Problem: When a line of the material has the word "machine" in it, copy that line.

The data:
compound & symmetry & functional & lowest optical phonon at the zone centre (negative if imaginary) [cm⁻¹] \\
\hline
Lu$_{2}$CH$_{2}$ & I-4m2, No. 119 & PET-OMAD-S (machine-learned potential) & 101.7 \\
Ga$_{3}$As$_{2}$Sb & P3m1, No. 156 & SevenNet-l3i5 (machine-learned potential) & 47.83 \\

Solution to this exercise:
Lu$_{2}$CH$_{2}$ & I-4m2, No. 119 & PET-OMAD-S (machine-learned potential) & 101.7 \\
Ga$_{3}$As$_{2}$Sb & P3m1, No. 156 & SevenNet-l3i5 (machine-learned potential) & 47.83 \\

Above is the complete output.